# Task
In the entries that follow, how many lines contain the word "bulk"? Answer with the number only.

Dataset entries:
☆ ☆ ☆ ☆ ☆

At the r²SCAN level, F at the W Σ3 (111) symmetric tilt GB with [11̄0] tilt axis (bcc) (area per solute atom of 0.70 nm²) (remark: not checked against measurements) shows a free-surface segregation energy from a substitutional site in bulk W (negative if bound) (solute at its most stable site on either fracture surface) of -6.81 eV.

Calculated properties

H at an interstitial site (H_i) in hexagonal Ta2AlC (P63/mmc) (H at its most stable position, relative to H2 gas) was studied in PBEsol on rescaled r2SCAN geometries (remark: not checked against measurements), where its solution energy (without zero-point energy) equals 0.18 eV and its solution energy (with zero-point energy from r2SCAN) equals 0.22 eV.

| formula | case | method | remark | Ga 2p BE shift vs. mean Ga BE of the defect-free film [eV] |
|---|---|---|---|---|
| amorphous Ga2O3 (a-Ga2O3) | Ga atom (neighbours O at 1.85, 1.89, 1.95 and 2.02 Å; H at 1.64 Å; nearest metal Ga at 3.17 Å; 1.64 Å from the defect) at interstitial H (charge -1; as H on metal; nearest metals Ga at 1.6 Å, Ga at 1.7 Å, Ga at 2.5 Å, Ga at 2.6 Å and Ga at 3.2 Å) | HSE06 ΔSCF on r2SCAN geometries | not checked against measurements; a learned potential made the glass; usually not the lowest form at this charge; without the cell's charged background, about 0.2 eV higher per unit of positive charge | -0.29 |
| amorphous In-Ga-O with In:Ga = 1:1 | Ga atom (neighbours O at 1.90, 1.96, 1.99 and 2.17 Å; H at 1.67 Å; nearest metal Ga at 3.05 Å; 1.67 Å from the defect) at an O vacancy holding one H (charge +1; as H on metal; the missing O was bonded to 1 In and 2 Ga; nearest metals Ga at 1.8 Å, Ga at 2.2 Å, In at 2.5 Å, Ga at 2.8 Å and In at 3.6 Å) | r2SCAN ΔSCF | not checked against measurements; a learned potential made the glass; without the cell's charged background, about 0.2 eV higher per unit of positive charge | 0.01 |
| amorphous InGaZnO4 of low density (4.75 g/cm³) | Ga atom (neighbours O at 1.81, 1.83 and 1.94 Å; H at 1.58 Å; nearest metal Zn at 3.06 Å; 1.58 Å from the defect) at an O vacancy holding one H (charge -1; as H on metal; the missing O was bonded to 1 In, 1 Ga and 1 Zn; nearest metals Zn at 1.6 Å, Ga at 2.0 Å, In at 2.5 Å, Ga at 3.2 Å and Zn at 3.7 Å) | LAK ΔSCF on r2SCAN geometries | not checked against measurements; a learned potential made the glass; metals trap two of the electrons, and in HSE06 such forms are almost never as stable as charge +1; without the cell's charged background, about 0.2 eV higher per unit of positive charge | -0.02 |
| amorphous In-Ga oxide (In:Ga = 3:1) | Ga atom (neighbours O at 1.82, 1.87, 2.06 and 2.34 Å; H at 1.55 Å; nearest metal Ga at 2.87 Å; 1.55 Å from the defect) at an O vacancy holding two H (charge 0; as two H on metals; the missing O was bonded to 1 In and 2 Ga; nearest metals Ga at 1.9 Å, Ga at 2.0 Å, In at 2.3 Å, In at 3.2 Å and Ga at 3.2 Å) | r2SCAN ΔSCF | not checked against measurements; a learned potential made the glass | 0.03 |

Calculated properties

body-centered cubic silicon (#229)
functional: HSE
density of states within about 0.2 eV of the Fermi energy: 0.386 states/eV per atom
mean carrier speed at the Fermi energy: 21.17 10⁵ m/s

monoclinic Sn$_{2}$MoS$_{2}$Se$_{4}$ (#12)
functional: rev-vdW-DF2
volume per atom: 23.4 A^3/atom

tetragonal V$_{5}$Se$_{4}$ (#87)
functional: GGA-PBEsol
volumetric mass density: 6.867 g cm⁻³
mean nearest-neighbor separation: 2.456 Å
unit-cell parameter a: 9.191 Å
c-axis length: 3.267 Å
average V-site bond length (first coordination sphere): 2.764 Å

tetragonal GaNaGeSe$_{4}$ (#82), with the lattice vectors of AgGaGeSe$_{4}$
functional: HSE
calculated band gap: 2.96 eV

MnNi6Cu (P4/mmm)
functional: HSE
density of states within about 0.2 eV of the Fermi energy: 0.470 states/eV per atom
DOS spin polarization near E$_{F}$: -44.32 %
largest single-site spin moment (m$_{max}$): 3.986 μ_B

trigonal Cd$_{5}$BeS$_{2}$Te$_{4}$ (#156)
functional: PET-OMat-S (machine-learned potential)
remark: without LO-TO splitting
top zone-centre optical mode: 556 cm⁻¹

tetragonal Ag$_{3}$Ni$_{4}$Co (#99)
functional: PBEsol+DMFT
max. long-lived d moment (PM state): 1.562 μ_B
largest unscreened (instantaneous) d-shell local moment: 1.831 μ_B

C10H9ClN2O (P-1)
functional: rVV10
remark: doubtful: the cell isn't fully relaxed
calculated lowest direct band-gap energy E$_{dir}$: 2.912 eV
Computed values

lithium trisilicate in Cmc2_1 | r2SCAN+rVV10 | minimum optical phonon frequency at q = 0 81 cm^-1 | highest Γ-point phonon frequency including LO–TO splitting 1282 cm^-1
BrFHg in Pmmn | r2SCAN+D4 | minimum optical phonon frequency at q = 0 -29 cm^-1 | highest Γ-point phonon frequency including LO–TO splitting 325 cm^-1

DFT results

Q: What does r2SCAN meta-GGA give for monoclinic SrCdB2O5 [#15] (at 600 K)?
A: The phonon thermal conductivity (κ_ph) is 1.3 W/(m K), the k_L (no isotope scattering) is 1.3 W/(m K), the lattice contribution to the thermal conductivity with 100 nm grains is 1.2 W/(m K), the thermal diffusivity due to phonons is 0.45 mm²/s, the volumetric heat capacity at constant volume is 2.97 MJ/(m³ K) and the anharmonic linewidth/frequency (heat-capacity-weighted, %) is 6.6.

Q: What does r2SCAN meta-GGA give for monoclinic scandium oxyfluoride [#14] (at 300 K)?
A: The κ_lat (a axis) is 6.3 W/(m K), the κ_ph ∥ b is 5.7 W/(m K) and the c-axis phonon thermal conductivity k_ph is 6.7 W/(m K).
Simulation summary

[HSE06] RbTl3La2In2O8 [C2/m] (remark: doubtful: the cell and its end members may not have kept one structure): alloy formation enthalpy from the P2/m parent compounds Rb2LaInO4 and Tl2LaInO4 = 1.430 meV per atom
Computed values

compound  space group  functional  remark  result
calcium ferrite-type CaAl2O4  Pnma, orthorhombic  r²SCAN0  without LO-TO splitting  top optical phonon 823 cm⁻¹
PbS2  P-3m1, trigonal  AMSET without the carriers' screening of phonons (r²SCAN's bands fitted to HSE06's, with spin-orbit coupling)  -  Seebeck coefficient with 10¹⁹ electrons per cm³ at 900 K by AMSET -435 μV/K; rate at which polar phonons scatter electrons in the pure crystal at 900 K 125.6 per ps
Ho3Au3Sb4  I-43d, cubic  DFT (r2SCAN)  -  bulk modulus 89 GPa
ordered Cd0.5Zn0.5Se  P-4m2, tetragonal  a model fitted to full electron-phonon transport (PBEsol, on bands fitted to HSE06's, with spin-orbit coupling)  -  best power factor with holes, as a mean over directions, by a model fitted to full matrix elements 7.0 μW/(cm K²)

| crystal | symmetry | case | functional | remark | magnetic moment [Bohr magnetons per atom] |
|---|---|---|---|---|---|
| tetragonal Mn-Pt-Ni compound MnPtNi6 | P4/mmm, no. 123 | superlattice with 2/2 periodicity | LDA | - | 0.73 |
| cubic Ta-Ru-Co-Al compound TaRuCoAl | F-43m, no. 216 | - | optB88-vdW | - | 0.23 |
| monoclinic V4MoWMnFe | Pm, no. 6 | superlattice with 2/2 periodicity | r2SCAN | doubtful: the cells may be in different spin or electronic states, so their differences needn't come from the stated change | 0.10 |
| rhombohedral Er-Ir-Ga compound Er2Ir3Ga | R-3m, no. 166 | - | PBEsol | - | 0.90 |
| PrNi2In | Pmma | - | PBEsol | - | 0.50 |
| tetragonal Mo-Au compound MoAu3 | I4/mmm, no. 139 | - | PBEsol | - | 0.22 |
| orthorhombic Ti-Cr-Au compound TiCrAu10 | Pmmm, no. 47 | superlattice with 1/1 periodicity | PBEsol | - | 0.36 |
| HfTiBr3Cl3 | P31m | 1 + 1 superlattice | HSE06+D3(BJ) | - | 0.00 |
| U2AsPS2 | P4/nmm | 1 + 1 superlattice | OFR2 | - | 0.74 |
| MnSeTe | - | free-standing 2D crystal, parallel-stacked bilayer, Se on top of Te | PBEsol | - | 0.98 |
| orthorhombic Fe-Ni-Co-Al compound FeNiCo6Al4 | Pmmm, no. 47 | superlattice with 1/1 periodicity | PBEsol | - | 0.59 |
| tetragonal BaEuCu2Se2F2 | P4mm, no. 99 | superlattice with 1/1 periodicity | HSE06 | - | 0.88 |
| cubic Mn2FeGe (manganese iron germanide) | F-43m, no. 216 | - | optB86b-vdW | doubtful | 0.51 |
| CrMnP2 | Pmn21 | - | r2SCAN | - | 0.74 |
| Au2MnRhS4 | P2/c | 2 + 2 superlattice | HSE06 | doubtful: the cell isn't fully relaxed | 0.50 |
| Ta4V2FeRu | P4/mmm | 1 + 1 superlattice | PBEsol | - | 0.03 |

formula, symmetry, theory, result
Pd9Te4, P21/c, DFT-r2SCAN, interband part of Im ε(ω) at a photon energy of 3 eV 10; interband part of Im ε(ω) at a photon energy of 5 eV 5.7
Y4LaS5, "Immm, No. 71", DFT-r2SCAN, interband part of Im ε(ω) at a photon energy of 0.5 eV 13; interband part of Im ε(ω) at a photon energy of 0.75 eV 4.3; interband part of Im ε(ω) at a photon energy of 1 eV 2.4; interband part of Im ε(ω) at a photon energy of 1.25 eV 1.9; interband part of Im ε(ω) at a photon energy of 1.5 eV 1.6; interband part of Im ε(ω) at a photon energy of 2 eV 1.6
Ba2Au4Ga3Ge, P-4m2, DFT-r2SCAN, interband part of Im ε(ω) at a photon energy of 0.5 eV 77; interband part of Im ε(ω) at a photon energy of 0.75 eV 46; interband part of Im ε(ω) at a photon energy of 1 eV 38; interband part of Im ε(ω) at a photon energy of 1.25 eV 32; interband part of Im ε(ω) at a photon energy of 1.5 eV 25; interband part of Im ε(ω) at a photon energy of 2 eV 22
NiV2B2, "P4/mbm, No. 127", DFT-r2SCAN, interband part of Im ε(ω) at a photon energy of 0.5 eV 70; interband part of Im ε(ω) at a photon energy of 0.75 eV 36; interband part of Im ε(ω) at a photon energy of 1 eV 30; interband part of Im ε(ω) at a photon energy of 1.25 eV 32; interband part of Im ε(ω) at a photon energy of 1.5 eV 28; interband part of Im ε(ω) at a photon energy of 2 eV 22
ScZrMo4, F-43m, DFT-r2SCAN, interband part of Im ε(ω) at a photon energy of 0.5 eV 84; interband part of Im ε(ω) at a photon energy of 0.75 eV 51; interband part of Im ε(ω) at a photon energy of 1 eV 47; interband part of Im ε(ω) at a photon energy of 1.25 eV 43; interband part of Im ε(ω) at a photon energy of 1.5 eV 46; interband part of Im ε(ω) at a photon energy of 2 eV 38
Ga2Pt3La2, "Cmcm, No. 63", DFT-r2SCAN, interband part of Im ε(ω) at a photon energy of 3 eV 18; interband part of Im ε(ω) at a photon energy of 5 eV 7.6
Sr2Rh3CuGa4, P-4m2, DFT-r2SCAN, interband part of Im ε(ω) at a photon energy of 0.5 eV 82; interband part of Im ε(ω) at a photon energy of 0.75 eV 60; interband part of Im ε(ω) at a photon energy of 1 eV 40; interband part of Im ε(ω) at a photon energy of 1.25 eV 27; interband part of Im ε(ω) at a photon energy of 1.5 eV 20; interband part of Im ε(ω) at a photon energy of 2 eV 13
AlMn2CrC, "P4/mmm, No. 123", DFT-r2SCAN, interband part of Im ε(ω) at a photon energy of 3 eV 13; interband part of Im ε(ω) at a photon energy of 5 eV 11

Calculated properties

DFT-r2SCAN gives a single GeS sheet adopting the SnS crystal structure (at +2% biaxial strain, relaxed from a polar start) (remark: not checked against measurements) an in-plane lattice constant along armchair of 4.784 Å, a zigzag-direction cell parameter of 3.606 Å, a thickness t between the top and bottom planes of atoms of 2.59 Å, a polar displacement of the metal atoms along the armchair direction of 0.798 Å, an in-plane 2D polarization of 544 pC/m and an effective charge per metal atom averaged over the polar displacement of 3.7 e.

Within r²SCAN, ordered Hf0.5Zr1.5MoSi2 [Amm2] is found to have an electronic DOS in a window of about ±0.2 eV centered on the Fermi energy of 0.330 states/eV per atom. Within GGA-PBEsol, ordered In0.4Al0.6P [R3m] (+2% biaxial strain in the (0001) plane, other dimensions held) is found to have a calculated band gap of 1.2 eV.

☆ ☆ ☆ ☆ ☆

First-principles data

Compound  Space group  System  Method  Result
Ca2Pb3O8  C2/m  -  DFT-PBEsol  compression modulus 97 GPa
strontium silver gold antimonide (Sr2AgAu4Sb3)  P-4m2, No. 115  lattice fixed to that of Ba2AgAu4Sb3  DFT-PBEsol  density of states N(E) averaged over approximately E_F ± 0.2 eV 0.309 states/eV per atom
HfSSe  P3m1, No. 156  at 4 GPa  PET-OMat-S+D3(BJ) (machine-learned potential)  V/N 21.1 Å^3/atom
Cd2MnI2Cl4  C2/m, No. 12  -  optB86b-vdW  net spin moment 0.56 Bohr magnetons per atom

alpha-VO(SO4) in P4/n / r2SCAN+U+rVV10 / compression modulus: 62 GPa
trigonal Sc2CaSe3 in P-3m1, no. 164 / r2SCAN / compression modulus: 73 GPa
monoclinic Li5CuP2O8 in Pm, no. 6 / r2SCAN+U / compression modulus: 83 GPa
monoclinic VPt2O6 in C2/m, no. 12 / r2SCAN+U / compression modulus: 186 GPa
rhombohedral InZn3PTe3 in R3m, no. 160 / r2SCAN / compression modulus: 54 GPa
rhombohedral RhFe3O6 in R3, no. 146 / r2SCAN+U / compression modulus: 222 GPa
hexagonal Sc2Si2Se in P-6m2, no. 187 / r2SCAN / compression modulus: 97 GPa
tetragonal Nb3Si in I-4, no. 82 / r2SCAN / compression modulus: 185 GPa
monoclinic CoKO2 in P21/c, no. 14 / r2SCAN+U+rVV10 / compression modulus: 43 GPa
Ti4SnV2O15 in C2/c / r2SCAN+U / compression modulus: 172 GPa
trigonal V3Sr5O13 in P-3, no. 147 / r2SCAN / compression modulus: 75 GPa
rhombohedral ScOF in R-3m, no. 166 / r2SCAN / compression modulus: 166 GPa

☆ ☆ ☆ ☆ ☆

# Solution
2